Only the lines below starting at the one that contains "We ran ML-HSE06 on the" and ending at the one that contains "We ran ML-r2SCAN+rVV10 with HSE06 band edges on CaTiO3(001)" are to be reproduced, exactly and with both ends kept.

:::::

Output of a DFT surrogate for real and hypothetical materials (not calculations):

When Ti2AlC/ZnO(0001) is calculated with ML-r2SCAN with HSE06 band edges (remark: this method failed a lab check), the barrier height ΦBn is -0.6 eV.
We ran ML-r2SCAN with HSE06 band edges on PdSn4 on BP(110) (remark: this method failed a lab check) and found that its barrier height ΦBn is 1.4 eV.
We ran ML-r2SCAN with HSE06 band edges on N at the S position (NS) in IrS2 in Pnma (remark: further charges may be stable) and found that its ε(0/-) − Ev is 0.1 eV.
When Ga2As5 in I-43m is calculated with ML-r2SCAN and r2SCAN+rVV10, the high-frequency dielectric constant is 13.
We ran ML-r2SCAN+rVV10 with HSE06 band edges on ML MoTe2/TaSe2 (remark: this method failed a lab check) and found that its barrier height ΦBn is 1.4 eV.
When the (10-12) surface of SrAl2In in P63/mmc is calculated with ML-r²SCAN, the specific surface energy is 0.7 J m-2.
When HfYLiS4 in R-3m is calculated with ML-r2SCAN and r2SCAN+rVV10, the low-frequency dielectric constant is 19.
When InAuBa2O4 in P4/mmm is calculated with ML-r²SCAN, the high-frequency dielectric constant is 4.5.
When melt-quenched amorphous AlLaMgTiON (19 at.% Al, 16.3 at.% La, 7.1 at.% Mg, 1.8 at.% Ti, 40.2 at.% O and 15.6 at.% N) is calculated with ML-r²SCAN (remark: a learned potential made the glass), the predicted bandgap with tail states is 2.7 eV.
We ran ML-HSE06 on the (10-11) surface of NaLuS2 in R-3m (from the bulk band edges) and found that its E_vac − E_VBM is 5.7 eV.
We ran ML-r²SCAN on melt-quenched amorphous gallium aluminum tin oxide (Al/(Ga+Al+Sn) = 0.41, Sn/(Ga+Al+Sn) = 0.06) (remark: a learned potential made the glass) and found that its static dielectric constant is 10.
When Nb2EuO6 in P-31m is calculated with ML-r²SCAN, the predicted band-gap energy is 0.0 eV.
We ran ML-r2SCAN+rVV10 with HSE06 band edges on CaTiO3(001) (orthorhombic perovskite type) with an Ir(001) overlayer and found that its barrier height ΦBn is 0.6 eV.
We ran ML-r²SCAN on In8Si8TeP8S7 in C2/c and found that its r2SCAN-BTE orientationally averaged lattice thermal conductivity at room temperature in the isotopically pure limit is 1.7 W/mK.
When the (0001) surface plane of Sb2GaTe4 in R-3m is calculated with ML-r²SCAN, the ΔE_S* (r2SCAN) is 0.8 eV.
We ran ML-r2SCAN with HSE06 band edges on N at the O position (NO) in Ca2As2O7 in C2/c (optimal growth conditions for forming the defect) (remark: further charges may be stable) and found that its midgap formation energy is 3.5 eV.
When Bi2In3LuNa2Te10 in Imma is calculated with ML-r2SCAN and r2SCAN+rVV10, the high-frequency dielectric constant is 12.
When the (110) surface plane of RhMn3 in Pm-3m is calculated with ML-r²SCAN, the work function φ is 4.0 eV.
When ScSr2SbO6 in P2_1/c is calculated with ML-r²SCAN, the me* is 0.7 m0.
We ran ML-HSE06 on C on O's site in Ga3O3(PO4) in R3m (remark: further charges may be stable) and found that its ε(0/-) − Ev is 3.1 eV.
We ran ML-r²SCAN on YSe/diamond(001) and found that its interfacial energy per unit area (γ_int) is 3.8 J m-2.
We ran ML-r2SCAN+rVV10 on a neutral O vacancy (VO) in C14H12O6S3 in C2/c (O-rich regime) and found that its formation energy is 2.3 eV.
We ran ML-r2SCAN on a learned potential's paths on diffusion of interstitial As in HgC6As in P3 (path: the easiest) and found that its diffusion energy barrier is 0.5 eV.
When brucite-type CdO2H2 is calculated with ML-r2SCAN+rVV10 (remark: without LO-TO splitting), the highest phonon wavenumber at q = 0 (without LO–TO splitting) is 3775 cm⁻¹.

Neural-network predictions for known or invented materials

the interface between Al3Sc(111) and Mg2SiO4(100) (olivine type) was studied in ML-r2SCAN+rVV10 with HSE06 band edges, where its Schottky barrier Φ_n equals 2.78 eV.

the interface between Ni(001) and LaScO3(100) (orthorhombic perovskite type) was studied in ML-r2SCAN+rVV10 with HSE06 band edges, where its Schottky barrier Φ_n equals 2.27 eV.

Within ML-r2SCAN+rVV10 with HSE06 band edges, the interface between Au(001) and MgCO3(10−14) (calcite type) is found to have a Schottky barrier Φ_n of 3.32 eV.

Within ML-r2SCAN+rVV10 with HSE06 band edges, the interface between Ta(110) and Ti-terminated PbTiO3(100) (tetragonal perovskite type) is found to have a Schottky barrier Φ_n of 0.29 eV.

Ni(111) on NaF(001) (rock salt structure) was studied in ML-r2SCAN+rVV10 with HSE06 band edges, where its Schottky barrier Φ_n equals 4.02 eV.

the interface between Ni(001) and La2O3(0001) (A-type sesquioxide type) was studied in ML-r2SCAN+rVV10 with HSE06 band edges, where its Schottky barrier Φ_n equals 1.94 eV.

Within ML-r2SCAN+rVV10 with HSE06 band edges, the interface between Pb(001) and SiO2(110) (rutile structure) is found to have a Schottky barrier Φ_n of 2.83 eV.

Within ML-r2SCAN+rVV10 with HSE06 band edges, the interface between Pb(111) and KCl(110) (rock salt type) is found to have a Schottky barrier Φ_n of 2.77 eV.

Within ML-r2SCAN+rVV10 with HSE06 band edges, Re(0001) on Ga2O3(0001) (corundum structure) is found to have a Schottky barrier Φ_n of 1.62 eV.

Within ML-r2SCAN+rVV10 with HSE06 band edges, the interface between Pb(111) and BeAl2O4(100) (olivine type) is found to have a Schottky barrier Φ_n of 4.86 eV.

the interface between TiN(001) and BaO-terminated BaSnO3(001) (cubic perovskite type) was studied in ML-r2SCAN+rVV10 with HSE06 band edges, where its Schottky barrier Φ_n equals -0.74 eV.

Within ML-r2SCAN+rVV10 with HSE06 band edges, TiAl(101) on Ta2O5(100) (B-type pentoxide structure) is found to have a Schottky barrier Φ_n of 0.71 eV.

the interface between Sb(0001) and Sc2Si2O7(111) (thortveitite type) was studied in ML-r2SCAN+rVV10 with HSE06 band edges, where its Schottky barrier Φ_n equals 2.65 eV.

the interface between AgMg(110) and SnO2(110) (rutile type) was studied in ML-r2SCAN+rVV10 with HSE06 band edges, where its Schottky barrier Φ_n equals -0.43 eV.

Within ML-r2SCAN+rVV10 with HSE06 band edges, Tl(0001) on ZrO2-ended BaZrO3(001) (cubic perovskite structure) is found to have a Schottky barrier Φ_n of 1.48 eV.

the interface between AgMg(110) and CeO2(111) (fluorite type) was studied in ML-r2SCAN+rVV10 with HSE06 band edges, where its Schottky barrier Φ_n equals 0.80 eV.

:::::

RESPONSE BELOW:
We ran ML-HSE06 on the (10-11) surface of NaLuS2 in R-3m (from the bulk band edges) and found that its E_vac − E_VBM is 5.7 eV.
We ran ML-r²SCAN on melt-quenched amorphous gallium aluminum tin oxide (Al/(Ga+Al+Sn) = 0.41, Sn/(Ga+Al+Sn) = 0.06) (remark: a learned potential made the glass) and found that its static dielectric constant is 10.
When Nb2EuO6 in P-31m is calculated with ML-r²SCAN, the predicted band-gap energy is 0.0 eV.
We ran ML-r2SCAN+rVV10 with HSE06 band edges on CaTiO3(001) (orthorhombic perovskite type) with an Ir(001) overlayer and found that its barrier height ΦBn is 0.6 eV.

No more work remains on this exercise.